-- What you should do --
Use the entries below and reproduce exactly the lines from the one containing "At the DFT (PBEsol) level, S" down to the one containing "1. Al1 Ti2 W1", both of them included.

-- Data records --

crystal; symmetry; case; functional; remark; result
the reaction SiOC(CH3)(CHC(CH3)(O))* → acac* + Si* on Si-terminated PtSi(011) (axes b < a < c); -; acac: acetylacetonate; r2SCAN+rVV10//rev-vdW-DF2; "the same calculation in rev-vdW-DF2 missed its lab check; the barrier may be too low, as DFT didn't follow the whole path; a much lower path may exist"; energy barrier for the surface reaction from the adsorbed initial state 1.44 eV
pentatungsten trisilicide; I4/mcm, no. 140; silicon-site vacancy (V_Si); r2SCAN meta-GGA; "this method missed its lab check on diffusion in compounds; a lower path may exist"; "basal-plane migration energy 5.83 eV; Ea for diffusion in the a–b plane, formation energy included, stoichiometric material at 300 °C 6.57 eV"
Sc-doped polar orthorhombic HfO2 (Pca2₁) with Sc on 6.25% of cation sites and charge-compensating vacancies on 1.56% of O sites; -; (111) film, +3% biaxial strain, one Hf30Sc2O63 SQS; r2SCAN meta-GGA; not checked against measurements; "a 5.315 Å; lattice parameter b 5.094 Å; unit-cell edge c 5.116 Å"
electron-impact cracking of NbOCl2 gas to NbCl2⁺ + O + 2e⁻; -; -; PBE0-D3(BJ)//ωB97X-D3(BJ); not checked against measurements; 0 K thermochemical threshold energy 15.16 eV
First-principles data

With r2SCAN meta-GGA, we obtain for Pt3Ag7 [C2/m] an electronic density of states near the Fermi level (within about 0.2 eV) of 0.328 states/eV per atom.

First-principles data

At the SOGGA level, a neutral vacancy on the arsenic sublattice (site 2 of 2) in monoclinic Ga5N2PAs2 (Cm) (30 atoms/cell) (remark: doubtful: the moment doesn't fit the electron count, so bands are partly filled on this k-mesh) shows a total magnetic moment per cell of 0.766 μB and a maximum local spin moment of 0.150 μB.
According to r2SCAN+rVV10, nitrogen replacing oxygen (next to 3 Sn) in monoclinic Mn2Sn3O8 (manganese tin oxide) (C2/m) (1 out of 16) has a total magnetic moment per cell of 19 μB and a maximum local spin moment of 4.241 μB.
According to r2SCAN+D3(BJ)-ATM, Bi substituting for V (site 2 of 2) in Mo2V2S3Se5 (Pm) (1 in 4) (remark: doubtful) has a total magnetic moment per cell of 2.35 μB.
At the SCAN+rVV10 level, magnesium replacing lithium (site 3 of 3) in monoclinic Li3TaO4 (lithium tantalum oxide) (P2/c) (1 out of 12) shows a total magnetic moment per cell of 1 μB and a maximum local spin moment of 0.214 μB.
According to vdW-DF2, Cd substituting for Cr in Rb2CrH5 (P4/mmm) (1 in 4) (remark: not the ground state) has a total magnetic moment per cell of 9.957 μB and a maximum local spin moment of 2.887 μB.
At the r2SCAN-L level, iridium replacing nickel (site 1 of 2) in rhombohedral Ni4ZnO8 (nickel zinc oxide) (R-3m) (1 out of 8) (remark: not the ground state; doubtful) shows a total magnetic moment per cell of 2.97 μB and a maximum local spin moment of 1.549 μB.
At the r2SCAN+D3(BJ)-ATM level, oxygen replacing fluorine (site 1 of 3) in monoclinic ZnVF5 (zinc vanadium fluoride) (C2/c) (x_O = 5%) shows a total magnetic moment per cell of 7 μB and a maximum local spin moment of 1.629 μB.
At the DFT (PBEsol) level, rhodium replacing copper in tetragonal Cu2ZnSnSe4 (copper zinc tin selenide) (I-42m) (x_Rh = 25%) (remark: doubtful) shows a total magnetic moment per cell of 0.153 μB and a maximum local spin moment of 0.072 μB.
According to DFT (r2SCAN), a neutral vacancy on the oxygen sublattice (site 3 of 4) in monoclinic Gd2Si2O7 (P2_1/c) (44 atoms/cell) has a total magnetic moment per cell of 56 μB and a maximum local spin moment of 6.923 μB.
At the DFT (PBEsol) level, hafnium replacing tellurium in β-TeO3 (1 out of 8) shows a total magnetic moment per cell of 2 μB and a maximum local spin moment of 0.133 μB.
According to DFT (r2SCAN), antimony replacing selenium (site 4 of 5) in monoclinic ordered Sn0.5Ge0.5S0.375Se0.625 (Pm) (1 out of 10) (remark: doubtful) has a total magnetic moment per cell of 0.001 μB and a maximum local spin moment of 0.000 μB.
According to DFT (r2SCAN), a neutral vacancy on the aluminum sublattice (site 6 of 7) in triclinic Al7P3As4 (P1) (28 atoms/cell) (remark: doubtful: the moment doesn't fit the electron count, so bands are partly filled on this k-mesh) has a total magnetic moment per cell of 2.331 μB and a maximum local spin moment of 0.321 μB.
According to TASK, vanadium replacing molybdenum in monoclinic Rb2MoO2S2 (C2/c) (1 out of 4) has a total magnetic moment per cell of 1.004 μB and a maximum local spin moment of 0.330 μB.
According to PBEsol+D3(BJ), a neutral vacancy on the rubidium sublattice (next to 4 Au and 2 I) in tetragonal Rb3AuI2 (rubidium gold iodide) (I4/mmm) (30 atoms/cell) has a total magnetic moment per cell of 1 μB and a maximum local spin moment of 0.199 μB.
According to vdW-DF-cx, lithium replacing zirconium (8-fold site) in tetragonal Zr3GeO8 (I-42m) (1 out of 6) has a total magnetic moment per cell of 3 μB and a maximum local spin moment of 0.488 μB.
At the DFT (PBEsol) level, S substituting for I in Rb3OI (P63/mmc) (1 in 6) shows a total magnetic moment per cell of 1 μB and a maximum local spin moment of 0.175 μB.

First-principles data

1. Al1 Ti2 W1 (P4/mmm): DFT (PBEsol) average DOS within approximately ±0.2 eV of the Fermi level 0.604 states/eV per atom, Fermi velocity averaged over the Fermi surface 3.883 10⁵ m/s, Hill shear modulus 79.56 GPa, polycrystalline Young's modulus (Hill) 203.5 GPa, C11 254.4 GPa, C12 115.9 GPa
2. Mo2IrNiCu2Al2 (P-4m2): HSE06 hybrid DFT average DOS within approximately ±0.2 eV of the Fermi level 0.653 states/eV per atom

Simulation summary

PBE+D3(BJ) gives monoclinic hafnium zirconium sulfide Hf2ZrS6 (space group C2/m, #12) (biaxially strained by -4.5% in the (001) plane) a lattice constant a of 12.51 Å, a lattice constant b of 3.453 Å, a lattice constant c of 8.789 Å, a density of 5.786 g/cm³, a mean distance to the nearest neighbour of 2.512 Å and a shortest distance from S to its first shell of neighbours of 2.507 Å.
Computed values

PBEsol gives Si: the Si(001) surface with 3 F added, structure 7a5adc a total energy change from the initial state of -1.60 eV.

Calculated properties

TM run on Ca4BiTe2Br (Cccm) (remark: doubtful: it includes the strain energy of another functional's geometry) finished: formation energy = -1.5 eV/atom
r²SCAN+rVV10 run on rocksalt TaC (remark: doubtful: it includes the strain energy of another functional's geometry) finished: formation energy = -0.7 eV/atom [experimental value: formation enthalpy = -144.8 kJ/mol (face-centred cubic)]
PBEsol run on KZnP (P63/mmc) finished: formation energy = -0.5 eV/atom
r²SCAN-L run on Mg2Au2Ag (P4/mbm) (remark: doubtful: it includes the strain energy of another functional's geometry) finished: formation energy = -0.4 eV/atom
r²SCAN+D3(BJ) run on AgGaP2SeS5 (P1) finished: formation energy = -0.4 eV/atom
PET-OMat-S (machine-learned potential) run on Zn5SSe2Te2 (Cm) finished: formation energy = -0.6 eV/atom
MACE-MPA-0 (machine-learned potential) run on Ta6Co7 (R-3m) finished: formation energy = -0.2 eV/atom
PET-MAD-S 1.6 (machine-learned potential) run on RbNa2P (Pmmn) finished: formation energy = -0.4 eV/atom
According to r2SCAN+D3(BJ), Be substituting for Al (next to 1 As and 3 P) in In2Al3P2As3 (space group Cm) (1 in 15) has a substitution energy of 1.54 eV. According to MACE-MPA-0 (machine-learned potential), Fe$_{4}$Ni$_{5}$ (space group Immm) has a formation energy of 0.01 eV per atom. At the HSE06 level, Ba$_{4}$LaMg$_{5}$(110) surface (space group P4/mmm) (8.9 Å film) (remark: doubtful: it includes the strain energy of another functional's geometry) shows a surface energy of 0.48 J/m². At the PET-OMAD-S+D3(BJ) (machine-learned potential) level, a neutral B-site vacancy (V$_\text{B}$) (site 1 of 3) in AlB$_{3}$P$_{4}$ (space group R3m) (32-atom cell, from the pure elements) shows a formation energy of 3.03 eV. At the r²SCAN level, a neutral Mg-on-Ni antisite in SrMg11Ni (space group C2/m) (52-atom cell) shows a density of states within about 0.4 eV of the Fermi level of 0.497 states/eV per atom. According to LDA, a neutral Cd-site vacancy (V$_\text{Cd}$) (site 1 of 4) in Cd$_{4}$SeTe$_{3}$ (space group Pc) (32-atom cell) has a largest spin moment on one atom of 0.000 μB. At the HSE06 level, wurtzstannite Cu$_{2}$Se$_{4}$SiZn shows a calculated widest gap near the Fermi level of 1.695 eV and a calculated gap between filled and empty levels of 1.695 eV. In experiments on Cu2Se4SiZn (Pmn21), the band gap is 2.2 eV (wurtz-stannite, indirect, E parallel to c, extrapolated to 0 K). At the HSE06 level, a neutral S-site vacancy (V$_\text{S}$) (next to 4 Cd) in Cd$_{2}$S$_{3}$SeZn$_{2}$ (space group R3m) (32-atom cell) shows a calculated widest gap near the Fermi level of 2.090 eV and a calculated gap between filled and empty levels of 2.090 eV. At the HSE06 level, a neutral Ge-site vacancy (V$_\text{Ge}$) (site 2 of 3) in Ge$_{2}$Ir (space group C2/m) (36-atom cell, Ge-rich) (remark: doubtful: it includes the strain energy of another functional's geometry) shows a formation energy of 2.05 eV. At the HSE06 level, a neutral O-site vacancy (V$_\text{O}$) (next to 2 Ge and 1 Si) in GeO$_{4}$Si (space group I4$_{1}$md) (48-atom cell) shows a calculated widest gap near the Fermi level of 4.436 eV and a calculated gap between filled and empty levels of 4.436 eV. At the HSE06 level, a neutral Te vacancy (site 1 of 4) in Ti2WMoTe8 (space group P-6m2) (48-atom cell) shows a density of states within about 0.4 eV of the Fermi level of 0.131 states/eV per atom. According to PBEsol, AlCrHfRu(110) surface (space group F$\bar{4}$3m) (15.4 Å film) has a largest spin moment on one atom of 3.103 μB. According to PET-OMAD-S (machine-learned potential), CuAl4 (space group R-3m) has a lowest optical phonon at the zone centre (negative if imaginary) of 80.57 cm⁻¹. According to PBEsol, a thin film exposing the (001) face of AuSn$_{4}$ (about 10 Å thick, with Sb for the outermost Sn) has a density of states within about 0.2 eV of the Fermi level of 0.345 states/eV per atom. At the optB88-vdW level, N$_{5}$Sc$_{4}$Ti (space group I4/mmm) (remark: doubtful: it includes the strain energy of another functional's geometry) shows a formation energy of -2.22 eV per atom. At the OFR2 level, Mo$_{4}$V$_{5}$ (space group I4/mmm) shows a density of states within about 0.4 eV of the Fermi level of 0.989 states/eV per atom.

-- Completed task --
At the DFT (PBEsol) level, S substituting for I in Rb3OI (P63/mmc) (1 in 6) shows a total magnetic moment per cell of 1 μB and a maximum local spin moment of 0.175 μB.

First-principles data

1. Al1 Ti2 W1 (P4/mmm): DFT (PBEsol) average DOS within approximately ±0.2 eV of the Fermi level 0.604 states/eV per atom, Fermi velocity averaged over the Fermi surface 3.883 10⁵ m/s, Hill shear modulus 79.56 GPa, polycrystalline Young's modulus (Hill) 203.5 GPa, C11 254.4 GPa, C12 115.9 GPa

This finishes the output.